_What to do_
Search the data below for the string "hafnium" and copy all lines where it shows up.

======== Supplied records ========

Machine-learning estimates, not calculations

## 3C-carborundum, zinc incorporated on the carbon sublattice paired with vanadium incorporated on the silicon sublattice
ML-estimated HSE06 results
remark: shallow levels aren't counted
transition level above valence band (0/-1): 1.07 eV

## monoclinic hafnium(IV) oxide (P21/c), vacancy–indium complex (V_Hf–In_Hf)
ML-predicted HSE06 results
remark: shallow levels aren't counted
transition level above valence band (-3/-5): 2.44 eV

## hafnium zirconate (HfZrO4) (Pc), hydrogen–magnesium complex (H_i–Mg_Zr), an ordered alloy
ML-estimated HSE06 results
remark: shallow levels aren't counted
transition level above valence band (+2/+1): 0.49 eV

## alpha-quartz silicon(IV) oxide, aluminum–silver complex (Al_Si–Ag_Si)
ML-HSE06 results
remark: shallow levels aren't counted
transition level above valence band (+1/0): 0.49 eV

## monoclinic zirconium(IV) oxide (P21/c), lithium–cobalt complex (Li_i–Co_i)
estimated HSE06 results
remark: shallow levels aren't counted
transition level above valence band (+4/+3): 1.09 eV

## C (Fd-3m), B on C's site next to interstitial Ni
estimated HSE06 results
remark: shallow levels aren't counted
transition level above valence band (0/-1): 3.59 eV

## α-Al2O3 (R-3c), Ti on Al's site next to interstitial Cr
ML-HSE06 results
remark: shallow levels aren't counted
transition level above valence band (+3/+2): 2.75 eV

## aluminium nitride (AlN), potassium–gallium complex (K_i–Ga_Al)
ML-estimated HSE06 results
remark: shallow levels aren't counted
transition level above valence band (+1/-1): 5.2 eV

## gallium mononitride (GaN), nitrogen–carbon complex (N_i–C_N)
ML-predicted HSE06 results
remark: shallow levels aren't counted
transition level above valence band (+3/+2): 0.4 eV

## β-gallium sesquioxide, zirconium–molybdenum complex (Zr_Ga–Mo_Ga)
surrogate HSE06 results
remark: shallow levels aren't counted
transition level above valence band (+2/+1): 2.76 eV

========

_Task answer_
## monoclinic hafnium(IV) oxide (P21/c), vacancy–indium complex (V_Hf–In_Hf)
## hafnium zirconate (HfZrO4) (Pc), hydrogen–magnesium complex (H_i–Mg_Zr), an ordered alloy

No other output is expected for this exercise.